Activity:
Starting with the line that contains "BaZnAsF & No." and stopping after the line that contains "HfSnSe4 & No.", copy the entries below exactly. Include nothing else.

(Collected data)
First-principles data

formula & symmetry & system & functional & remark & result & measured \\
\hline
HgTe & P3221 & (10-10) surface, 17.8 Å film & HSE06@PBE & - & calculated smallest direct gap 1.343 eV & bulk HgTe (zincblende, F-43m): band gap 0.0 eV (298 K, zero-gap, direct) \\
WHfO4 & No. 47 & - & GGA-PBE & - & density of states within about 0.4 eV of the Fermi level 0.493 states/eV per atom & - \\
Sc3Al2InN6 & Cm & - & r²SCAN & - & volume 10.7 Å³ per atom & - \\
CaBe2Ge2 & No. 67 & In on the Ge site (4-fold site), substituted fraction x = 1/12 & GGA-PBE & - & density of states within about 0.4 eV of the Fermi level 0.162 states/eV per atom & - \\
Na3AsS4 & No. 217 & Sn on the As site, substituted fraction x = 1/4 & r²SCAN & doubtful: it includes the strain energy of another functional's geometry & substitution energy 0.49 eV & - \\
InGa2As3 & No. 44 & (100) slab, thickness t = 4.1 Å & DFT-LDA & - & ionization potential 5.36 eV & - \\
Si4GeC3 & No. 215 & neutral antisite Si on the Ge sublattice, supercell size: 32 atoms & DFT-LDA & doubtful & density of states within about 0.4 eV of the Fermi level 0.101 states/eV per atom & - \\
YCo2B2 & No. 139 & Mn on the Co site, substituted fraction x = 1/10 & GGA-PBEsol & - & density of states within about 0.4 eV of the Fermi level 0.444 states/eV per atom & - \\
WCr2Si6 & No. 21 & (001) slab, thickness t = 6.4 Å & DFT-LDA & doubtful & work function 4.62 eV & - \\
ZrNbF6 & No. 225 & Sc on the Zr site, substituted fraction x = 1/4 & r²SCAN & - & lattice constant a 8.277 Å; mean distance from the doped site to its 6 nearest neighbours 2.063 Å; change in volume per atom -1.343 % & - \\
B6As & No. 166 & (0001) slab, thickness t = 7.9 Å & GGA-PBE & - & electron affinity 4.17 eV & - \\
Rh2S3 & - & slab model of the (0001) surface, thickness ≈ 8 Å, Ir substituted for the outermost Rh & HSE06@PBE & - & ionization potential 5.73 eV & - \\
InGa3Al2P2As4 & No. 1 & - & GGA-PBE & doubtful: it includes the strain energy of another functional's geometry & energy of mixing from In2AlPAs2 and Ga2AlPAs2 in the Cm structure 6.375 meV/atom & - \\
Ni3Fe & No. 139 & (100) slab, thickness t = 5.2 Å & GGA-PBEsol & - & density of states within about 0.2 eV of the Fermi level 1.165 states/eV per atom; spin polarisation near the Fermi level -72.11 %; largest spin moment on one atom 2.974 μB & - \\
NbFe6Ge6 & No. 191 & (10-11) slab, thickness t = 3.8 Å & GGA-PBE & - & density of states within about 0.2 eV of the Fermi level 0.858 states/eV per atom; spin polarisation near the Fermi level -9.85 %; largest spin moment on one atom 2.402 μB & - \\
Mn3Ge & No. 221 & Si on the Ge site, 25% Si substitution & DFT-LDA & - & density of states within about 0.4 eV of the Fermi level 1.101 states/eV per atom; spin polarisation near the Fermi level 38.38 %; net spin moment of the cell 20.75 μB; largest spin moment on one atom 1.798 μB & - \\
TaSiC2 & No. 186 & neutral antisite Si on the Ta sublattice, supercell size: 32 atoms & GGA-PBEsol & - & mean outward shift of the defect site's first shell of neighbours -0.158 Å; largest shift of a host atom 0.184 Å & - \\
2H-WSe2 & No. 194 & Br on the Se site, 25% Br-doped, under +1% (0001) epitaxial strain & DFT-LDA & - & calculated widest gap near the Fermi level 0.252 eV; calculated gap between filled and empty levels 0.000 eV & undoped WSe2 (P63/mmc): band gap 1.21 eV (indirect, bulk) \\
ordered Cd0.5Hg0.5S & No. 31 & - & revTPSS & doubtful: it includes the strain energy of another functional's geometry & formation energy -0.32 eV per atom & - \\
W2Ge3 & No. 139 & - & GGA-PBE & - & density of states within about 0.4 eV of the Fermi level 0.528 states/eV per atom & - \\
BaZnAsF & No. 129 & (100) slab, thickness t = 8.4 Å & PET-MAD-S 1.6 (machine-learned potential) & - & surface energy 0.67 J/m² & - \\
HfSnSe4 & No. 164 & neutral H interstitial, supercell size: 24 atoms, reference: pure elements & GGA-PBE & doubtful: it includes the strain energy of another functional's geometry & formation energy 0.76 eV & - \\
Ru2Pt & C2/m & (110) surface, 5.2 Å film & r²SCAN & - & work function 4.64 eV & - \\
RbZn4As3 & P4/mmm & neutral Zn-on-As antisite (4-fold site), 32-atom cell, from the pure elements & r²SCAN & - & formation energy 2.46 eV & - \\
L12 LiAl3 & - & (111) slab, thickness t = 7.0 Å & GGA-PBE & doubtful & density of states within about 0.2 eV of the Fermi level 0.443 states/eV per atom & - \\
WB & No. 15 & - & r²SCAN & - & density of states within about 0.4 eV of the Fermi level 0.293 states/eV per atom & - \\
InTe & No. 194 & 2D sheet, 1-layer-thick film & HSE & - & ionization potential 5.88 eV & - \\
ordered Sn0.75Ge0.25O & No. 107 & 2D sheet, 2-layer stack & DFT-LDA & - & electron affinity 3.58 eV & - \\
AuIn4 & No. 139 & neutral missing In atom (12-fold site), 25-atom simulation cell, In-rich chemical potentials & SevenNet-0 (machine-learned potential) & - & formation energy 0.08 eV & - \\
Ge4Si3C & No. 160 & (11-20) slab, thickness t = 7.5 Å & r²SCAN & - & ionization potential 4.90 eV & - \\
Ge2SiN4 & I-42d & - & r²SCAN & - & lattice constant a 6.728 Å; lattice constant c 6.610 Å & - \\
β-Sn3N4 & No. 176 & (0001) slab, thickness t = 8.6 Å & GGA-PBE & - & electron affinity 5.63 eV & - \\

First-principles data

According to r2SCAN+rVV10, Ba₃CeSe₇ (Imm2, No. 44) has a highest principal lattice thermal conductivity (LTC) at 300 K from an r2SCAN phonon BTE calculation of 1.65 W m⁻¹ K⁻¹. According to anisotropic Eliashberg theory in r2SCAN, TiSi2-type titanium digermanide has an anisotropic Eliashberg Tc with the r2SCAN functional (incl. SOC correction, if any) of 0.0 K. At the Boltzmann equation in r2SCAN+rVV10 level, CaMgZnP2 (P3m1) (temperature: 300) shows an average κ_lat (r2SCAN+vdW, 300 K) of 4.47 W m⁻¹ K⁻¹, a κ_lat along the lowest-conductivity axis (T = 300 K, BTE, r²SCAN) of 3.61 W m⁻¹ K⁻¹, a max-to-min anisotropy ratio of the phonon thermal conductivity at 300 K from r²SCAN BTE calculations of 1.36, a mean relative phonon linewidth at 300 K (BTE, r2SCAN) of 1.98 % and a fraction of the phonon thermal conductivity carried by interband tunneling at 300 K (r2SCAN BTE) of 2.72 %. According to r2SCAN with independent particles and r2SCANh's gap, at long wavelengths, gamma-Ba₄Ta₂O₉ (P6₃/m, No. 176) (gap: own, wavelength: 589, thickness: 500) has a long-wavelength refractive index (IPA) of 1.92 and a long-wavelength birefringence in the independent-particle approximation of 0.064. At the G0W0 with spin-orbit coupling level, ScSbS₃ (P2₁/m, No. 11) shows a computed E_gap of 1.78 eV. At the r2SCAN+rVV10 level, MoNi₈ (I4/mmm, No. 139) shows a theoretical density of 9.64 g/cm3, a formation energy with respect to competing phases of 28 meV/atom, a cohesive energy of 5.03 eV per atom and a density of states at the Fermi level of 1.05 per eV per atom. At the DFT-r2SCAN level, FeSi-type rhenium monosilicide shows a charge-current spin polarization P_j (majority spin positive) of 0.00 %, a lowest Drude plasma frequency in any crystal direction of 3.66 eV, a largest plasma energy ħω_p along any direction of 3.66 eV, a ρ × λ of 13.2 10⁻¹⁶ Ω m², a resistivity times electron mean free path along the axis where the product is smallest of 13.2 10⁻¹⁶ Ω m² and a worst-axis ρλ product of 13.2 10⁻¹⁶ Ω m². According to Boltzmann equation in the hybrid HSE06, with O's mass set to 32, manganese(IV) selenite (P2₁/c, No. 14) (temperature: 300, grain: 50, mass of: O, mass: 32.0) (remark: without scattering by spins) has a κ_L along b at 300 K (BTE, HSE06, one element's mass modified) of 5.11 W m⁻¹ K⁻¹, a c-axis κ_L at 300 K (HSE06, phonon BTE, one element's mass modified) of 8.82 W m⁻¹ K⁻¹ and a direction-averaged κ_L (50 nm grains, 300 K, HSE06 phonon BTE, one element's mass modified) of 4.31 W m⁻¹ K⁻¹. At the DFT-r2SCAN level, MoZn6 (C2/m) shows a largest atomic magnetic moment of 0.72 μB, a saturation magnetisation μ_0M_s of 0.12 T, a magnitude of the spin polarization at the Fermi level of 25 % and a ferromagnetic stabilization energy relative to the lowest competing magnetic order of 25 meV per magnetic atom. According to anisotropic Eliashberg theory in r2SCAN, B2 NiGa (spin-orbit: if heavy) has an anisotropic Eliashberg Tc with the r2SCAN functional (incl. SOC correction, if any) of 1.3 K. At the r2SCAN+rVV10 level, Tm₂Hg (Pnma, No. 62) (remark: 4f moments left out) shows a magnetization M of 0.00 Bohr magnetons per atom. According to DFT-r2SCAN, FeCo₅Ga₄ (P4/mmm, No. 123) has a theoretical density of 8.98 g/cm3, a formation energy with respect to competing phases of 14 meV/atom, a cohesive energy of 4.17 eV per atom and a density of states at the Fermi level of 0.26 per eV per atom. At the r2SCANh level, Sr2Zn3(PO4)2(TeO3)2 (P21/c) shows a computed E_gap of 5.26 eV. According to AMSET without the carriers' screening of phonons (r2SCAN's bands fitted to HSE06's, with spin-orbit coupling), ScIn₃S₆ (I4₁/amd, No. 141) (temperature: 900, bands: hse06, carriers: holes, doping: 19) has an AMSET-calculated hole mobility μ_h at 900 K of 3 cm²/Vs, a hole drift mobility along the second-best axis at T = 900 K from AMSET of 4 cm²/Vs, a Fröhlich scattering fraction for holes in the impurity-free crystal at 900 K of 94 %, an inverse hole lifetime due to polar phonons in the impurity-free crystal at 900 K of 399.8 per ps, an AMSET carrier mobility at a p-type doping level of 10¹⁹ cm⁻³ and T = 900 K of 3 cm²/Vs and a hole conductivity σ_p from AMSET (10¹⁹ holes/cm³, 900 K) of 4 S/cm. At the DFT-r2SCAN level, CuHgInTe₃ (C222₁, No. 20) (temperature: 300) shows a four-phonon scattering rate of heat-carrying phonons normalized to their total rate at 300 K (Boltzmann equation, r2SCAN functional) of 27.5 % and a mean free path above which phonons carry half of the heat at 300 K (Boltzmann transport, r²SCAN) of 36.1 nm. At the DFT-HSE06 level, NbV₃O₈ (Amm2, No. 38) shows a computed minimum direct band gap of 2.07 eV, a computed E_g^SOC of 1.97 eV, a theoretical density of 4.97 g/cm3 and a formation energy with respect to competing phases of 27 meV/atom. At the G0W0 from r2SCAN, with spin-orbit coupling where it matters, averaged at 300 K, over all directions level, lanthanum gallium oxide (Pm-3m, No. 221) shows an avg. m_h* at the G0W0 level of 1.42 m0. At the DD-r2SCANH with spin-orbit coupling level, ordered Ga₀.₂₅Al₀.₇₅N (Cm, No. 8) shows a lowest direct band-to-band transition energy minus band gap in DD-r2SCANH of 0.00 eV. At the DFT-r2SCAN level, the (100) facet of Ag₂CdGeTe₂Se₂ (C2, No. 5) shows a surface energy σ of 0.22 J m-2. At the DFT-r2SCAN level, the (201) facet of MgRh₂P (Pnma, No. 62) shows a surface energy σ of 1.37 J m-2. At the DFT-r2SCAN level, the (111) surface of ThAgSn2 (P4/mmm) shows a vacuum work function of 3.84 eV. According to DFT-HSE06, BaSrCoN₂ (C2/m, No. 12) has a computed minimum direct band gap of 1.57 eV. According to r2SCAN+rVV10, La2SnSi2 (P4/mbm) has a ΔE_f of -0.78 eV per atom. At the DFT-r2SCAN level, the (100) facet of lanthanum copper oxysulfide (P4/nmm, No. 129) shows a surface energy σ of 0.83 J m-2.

Task result:
BaZnAsF & No. 129 & (100) slab, thickness t = 8.4 Å & PET-MAD-S 1.6 (machine-learned potential) & - & surface energy 0.67 J/m² & - \\
HfSnSe4 & No. 164 & neutral H interstitial, supercell size: 24 atoms, reference: pure elements & GGA-PBE & doubtful: it includes the strain energy of another functional's geometry & formation energy 0.76 eV & - \\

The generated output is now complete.